▸ **The problem**
Please output the section of the listing below that opens with the line containing "Co0.94F0.06 172 -0.10 420 55" and closes with the line containing "For each compound: ML-estimated bulk", exactly and with nothing else.
○ ○ ○ ○ ○
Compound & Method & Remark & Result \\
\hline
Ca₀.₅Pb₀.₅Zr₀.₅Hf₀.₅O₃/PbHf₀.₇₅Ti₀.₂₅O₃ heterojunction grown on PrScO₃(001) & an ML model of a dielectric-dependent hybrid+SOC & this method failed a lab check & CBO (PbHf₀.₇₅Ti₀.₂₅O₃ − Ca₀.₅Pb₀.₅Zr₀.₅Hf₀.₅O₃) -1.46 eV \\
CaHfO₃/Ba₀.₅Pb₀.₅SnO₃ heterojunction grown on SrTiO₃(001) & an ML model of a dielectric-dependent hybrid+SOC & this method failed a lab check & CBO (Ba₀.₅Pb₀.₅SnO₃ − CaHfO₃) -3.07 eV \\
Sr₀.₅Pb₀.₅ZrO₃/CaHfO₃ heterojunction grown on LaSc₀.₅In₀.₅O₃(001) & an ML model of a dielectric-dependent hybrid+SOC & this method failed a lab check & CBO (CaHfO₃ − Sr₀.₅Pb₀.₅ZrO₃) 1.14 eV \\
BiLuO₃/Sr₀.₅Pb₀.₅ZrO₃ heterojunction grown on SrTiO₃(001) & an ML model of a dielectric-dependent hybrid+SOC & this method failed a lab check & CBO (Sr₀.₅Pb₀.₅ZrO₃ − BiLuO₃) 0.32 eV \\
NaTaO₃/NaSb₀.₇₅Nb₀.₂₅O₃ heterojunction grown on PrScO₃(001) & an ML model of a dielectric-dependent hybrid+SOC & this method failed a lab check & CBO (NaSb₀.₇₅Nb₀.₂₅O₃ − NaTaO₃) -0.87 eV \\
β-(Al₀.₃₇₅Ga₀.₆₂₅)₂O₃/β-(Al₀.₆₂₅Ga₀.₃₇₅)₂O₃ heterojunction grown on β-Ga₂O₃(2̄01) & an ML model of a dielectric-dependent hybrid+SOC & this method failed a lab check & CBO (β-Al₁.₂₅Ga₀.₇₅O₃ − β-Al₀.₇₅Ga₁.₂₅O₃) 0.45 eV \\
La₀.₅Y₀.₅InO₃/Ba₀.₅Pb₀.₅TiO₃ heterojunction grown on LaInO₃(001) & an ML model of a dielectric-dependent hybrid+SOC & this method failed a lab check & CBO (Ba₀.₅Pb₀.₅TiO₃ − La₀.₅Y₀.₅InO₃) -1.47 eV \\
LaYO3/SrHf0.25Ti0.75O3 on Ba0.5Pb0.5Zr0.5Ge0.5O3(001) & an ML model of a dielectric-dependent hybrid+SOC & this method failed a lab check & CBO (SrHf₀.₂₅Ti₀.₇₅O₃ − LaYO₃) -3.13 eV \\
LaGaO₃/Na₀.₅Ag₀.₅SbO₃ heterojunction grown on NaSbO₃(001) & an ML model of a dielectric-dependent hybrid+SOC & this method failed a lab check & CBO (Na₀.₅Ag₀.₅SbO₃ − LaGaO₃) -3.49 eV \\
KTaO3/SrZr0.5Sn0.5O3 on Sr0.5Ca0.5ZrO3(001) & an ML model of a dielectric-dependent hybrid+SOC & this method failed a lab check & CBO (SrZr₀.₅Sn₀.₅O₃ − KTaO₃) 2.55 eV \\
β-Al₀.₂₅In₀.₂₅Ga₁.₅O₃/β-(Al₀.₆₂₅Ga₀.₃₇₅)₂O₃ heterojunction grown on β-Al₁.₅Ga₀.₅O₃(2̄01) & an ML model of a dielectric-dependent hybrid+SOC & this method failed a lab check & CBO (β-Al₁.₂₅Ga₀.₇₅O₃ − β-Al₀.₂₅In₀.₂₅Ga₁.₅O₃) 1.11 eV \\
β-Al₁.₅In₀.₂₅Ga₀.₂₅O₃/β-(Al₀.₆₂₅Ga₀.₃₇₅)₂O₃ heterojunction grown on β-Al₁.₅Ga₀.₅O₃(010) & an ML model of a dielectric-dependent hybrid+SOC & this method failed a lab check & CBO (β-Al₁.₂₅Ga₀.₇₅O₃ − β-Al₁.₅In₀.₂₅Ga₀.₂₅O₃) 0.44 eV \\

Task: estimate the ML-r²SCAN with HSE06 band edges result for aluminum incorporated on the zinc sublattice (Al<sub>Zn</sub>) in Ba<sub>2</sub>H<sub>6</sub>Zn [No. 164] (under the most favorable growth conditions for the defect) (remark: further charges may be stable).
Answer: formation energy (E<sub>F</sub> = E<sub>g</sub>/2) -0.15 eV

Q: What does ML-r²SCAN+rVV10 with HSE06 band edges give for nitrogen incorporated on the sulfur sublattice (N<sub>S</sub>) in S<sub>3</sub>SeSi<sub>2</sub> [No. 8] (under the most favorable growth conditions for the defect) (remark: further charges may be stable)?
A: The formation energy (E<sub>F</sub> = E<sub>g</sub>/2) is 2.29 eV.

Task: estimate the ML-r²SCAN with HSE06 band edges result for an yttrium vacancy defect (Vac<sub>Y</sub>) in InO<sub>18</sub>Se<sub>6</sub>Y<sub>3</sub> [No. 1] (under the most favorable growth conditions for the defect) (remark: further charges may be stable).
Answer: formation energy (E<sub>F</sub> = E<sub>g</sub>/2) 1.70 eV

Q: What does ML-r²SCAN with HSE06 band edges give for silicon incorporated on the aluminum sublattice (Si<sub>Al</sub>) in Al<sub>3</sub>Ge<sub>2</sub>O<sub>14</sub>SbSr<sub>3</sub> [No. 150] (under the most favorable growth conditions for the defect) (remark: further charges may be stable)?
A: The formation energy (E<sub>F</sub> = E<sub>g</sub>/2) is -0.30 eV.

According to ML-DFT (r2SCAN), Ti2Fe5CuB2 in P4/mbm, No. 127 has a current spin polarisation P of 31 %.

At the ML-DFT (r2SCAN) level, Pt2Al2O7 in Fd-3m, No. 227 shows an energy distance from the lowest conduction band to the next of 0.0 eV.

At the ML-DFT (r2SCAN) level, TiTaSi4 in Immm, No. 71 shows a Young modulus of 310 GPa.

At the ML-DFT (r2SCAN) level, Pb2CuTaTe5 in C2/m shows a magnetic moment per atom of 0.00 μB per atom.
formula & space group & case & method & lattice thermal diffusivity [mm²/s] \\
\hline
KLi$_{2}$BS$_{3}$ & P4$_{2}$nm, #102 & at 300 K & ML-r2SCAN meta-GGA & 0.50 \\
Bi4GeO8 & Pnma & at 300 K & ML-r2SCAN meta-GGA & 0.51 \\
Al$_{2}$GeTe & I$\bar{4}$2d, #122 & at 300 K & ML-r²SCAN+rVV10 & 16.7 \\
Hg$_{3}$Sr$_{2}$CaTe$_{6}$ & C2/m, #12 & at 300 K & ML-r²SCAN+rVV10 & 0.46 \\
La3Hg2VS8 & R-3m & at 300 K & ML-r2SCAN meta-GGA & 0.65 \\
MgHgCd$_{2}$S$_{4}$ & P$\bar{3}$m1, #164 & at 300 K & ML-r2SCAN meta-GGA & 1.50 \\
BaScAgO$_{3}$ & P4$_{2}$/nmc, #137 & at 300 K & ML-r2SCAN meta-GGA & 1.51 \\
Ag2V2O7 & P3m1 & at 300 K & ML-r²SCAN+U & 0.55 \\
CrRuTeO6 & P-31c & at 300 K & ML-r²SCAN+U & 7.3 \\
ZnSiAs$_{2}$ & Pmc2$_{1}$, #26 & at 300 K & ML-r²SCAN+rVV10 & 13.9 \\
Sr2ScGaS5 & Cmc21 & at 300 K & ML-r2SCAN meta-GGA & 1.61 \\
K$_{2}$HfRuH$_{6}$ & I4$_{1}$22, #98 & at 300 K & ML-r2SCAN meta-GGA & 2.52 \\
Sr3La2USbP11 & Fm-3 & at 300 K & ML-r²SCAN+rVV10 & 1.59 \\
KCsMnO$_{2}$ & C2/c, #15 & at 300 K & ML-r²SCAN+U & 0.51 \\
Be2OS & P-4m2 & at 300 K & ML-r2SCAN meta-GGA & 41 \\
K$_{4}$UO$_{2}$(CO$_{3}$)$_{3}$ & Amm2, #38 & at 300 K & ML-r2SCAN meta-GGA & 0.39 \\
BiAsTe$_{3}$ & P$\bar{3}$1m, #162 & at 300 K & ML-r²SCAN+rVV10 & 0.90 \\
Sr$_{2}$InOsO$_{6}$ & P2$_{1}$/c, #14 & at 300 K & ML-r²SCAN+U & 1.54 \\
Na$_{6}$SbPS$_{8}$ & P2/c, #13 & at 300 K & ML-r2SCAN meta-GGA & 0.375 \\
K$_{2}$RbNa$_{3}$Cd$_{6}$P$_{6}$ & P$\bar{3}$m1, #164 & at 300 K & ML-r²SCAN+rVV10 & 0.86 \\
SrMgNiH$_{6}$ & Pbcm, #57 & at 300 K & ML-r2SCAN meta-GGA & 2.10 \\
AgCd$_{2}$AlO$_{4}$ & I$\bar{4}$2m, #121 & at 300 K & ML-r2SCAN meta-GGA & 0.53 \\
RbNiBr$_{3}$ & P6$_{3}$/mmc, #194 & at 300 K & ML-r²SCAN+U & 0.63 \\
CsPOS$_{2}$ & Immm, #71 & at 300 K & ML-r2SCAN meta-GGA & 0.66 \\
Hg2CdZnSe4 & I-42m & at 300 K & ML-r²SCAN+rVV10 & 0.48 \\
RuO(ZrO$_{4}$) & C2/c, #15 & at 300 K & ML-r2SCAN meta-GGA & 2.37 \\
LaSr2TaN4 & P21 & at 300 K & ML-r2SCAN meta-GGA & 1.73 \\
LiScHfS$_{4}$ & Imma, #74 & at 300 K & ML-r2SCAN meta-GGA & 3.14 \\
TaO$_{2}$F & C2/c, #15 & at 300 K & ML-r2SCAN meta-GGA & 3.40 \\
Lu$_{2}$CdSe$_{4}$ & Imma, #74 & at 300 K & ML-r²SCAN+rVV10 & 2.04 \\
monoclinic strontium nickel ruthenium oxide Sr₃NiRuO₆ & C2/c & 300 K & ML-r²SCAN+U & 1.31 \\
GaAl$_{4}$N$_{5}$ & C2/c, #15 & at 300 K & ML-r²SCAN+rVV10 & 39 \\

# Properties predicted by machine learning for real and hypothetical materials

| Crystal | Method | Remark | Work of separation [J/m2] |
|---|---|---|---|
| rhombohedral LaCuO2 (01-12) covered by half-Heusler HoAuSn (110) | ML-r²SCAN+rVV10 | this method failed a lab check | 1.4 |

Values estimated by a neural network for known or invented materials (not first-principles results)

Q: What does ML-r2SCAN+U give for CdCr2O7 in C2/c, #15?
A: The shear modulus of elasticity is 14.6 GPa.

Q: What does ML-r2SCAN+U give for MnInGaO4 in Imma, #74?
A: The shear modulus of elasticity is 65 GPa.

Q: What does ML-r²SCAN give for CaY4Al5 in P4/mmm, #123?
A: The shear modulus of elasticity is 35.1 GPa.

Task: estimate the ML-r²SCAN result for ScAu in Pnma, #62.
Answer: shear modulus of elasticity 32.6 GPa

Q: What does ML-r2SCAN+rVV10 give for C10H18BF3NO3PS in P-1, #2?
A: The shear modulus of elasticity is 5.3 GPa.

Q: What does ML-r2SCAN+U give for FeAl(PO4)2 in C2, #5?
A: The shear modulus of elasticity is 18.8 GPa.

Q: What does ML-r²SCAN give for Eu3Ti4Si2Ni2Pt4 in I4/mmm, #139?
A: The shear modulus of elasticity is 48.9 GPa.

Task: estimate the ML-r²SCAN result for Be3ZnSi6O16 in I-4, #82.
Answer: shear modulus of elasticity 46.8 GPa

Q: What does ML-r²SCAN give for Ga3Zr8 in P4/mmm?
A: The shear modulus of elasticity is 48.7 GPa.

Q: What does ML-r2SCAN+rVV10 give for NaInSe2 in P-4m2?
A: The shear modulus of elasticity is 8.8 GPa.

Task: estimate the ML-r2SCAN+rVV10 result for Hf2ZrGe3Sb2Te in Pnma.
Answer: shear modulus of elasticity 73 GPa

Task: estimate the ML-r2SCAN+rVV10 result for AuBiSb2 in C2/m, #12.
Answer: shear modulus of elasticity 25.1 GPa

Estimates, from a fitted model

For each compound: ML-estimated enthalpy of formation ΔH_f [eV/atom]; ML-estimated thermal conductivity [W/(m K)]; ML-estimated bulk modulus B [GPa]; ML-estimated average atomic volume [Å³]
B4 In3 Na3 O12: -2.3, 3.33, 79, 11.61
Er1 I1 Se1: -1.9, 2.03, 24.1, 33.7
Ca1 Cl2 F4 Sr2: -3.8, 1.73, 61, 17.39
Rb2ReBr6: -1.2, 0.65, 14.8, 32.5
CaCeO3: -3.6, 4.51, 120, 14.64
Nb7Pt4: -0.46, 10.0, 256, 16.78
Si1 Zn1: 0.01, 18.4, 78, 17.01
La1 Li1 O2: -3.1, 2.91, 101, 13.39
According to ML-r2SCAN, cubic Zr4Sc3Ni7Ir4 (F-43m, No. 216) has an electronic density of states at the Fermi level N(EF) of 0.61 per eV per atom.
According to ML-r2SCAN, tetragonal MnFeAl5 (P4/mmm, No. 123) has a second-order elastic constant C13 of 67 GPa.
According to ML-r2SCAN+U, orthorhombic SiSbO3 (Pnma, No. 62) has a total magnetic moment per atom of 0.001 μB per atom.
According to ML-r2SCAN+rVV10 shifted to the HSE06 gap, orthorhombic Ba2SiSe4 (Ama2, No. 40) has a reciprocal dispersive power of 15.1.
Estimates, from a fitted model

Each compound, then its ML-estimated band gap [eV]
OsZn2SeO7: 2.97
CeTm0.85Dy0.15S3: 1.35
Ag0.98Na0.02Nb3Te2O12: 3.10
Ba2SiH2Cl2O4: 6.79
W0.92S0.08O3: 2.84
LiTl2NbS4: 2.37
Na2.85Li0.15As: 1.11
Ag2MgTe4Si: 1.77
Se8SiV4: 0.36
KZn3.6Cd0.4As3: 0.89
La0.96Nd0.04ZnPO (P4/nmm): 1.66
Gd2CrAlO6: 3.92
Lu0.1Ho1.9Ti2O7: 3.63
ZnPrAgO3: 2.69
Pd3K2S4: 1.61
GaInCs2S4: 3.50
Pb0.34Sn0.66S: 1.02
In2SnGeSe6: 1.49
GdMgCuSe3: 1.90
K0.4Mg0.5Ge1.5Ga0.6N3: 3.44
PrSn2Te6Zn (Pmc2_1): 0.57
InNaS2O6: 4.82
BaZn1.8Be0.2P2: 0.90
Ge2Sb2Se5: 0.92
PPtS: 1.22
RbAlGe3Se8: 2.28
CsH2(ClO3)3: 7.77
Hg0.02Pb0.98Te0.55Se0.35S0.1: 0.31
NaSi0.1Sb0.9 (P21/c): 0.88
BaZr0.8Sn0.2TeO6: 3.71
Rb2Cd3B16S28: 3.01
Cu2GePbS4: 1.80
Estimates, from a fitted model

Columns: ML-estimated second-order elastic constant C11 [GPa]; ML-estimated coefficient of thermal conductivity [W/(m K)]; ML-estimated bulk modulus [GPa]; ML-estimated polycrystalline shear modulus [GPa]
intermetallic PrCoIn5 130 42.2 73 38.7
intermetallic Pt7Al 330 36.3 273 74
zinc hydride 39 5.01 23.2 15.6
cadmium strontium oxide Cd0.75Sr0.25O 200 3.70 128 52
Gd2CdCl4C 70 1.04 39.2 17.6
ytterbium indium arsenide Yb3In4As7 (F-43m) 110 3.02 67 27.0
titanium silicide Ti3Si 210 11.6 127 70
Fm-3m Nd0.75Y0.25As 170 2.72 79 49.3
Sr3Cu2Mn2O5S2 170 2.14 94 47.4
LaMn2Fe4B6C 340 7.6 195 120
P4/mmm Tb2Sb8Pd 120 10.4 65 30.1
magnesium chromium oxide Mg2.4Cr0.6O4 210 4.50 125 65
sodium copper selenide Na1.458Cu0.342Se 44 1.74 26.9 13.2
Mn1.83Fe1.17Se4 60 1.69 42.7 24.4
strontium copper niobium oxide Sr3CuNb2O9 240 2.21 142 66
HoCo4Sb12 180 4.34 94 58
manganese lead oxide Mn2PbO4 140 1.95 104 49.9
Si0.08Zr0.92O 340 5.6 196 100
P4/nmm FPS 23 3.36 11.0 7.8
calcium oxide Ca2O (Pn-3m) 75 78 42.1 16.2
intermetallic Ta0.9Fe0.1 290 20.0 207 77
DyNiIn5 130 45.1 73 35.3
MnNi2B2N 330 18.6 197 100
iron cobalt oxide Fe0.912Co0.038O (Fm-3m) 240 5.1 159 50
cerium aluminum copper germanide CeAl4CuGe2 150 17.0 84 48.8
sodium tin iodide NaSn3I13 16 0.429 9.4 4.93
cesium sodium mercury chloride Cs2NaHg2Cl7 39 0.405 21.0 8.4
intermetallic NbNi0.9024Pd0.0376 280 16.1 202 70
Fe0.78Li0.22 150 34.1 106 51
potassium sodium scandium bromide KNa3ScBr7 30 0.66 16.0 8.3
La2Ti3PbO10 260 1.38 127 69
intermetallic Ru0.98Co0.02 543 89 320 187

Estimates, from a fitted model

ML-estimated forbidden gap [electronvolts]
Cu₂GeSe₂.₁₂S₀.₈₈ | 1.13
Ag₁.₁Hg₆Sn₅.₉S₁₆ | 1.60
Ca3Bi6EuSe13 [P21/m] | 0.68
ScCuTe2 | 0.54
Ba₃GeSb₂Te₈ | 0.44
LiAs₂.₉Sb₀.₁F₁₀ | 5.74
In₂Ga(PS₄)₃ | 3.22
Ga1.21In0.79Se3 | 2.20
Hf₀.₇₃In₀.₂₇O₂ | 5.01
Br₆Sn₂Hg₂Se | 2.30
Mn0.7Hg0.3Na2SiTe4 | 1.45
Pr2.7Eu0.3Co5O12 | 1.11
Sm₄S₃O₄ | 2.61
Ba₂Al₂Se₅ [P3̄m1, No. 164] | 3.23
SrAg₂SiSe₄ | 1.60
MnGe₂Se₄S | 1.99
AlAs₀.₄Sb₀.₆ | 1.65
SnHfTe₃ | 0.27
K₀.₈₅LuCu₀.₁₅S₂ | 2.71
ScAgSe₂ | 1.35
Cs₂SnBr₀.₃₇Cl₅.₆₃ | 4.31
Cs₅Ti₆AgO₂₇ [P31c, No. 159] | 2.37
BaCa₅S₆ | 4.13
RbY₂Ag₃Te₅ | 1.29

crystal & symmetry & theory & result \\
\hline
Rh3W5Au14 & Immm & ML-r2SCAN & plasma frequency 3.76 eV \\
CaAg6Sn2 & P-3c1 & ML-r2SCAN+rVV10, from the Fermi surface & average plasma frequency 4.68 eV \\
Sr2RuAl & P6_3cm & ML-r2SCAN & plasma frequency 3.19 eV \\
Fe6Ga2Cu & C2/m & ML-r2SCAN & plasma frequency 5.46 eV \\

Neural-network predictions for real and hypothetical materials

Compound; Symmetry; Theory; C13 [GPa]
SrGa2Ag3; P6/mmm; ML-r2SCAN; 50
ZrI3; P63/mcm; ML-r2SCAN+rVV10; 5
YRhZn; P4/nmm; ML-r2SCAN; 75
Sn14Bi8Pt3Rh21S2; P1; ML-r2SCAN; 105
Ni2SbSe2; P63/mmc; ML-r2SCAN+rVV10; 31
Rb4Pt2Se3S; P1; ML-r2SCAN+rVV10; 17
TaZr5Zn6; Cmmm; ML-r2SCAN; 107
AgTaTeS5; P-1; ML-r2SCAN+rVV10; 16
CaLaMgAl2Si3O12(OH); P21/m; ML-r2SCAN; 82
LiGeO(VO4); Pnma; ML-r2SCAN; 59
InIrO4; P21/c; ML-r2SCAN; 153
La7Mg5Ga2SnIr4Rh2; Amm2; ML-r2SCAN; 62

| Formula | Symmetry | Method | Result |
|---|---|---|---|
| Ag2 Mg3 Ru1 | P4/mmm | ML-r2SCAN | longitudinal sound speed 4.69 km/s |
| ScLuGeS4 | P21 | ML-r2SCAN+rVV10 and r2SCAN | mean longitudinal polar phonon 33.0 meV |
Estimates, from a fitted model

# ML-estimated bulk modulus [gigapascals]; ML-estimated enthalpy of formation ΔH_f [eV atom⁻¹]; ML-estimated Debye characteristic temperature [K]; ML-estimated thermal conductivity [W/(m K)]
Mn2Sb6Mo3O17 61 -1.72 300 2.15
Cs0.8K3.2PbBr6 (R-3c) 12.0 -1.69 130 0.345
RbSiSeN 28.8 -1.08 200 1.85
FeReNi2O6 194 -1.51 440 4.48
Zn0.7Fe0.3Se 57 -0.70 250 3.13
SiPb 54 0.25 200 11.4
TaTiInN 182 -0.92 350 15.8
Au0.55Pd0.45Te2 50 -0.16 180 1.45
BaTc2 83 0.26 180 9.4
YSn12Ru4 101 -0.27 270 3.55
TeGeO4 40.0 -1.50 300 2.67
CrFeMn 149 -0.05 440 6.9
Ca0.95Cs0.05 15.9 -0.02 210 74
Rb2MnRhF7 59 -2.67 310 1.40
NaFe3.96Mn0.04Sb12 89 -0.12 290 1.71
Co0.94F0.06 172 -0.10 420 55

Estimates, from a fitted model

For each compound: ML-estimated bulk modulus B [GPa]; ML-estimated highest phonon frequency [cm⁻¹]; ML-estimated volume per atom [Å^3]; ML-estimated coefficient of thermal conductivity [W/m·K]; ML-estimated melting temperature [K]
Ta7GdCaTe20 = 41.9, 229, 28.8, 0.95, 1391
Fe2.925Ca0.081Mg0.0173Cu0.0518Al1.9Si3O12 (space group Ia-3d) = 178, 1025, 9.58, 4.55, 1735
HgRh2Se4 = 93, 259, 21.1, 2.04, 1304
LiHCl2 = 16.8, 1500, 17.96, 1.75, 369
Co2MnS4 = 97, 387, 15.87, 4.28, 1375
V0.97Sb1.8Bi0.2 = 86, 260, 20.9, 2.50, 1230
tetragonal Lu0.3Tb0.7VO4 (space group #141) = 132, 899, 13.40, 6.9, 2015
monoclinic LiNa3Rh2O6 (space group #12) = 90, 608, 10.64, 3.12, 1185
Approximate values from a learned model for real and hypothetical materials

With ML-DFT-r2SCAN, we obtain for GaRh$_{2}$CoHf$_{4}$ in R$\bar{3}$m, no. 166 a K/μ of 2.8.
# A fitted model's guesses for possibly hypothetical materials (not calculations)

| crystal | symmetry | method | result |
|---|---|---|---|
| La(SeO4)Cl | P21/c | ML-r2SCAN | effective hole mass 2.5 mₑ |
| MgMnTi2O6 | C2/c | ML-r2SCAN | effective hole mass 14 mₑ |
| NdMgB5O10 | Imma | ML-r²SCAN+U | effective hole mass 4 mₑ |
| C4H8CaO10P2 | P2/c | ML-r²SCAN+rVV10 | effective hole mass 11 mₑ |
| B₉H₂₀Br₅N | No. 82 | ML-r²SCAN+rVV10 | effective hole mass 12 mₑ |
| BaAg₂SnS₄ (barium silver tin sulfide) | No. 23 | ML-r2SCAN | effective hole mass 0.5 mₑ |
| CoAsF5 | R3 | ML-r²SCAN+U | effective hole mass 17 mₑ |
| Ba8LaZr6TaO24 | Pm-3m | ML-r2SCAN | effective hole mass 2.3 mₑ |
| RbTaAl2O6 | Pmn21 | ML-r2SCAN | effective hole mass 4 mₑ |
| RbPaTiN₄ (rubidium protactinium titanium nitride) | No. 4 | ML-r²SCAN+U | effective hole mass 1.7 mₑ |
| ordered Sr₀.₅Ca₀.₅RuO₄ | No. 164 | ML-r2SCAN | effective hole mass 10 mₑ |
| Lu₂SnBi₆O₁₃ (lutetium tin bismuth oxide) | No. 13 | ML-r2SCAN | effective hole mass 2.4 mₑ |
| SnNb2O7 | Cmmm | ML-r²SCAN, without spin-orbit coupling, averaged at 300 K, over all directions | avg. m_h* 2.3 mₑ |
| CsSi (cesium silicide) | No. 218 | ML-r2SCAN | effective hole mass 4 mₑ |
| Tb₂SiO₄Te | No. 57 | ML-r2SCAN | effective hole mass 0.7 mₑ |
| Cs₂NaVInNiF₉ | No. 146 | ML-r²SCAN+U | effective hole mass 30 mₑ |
○ ○ ○ ○ ○
▸ **Answer below**
Co0.94F0.06 172 -0.10 420 55

Estimates, from a fitted model

For each compound: ML-estimated bulk modulus B [GPa]; ML-estimated highest phonon frequency [cm⁻¹]; ML-estimated volume per atom [Å^3]; ML-estimated coefficient of thermal conductivity [W/m·K]; ML-estimated melting temperature [K]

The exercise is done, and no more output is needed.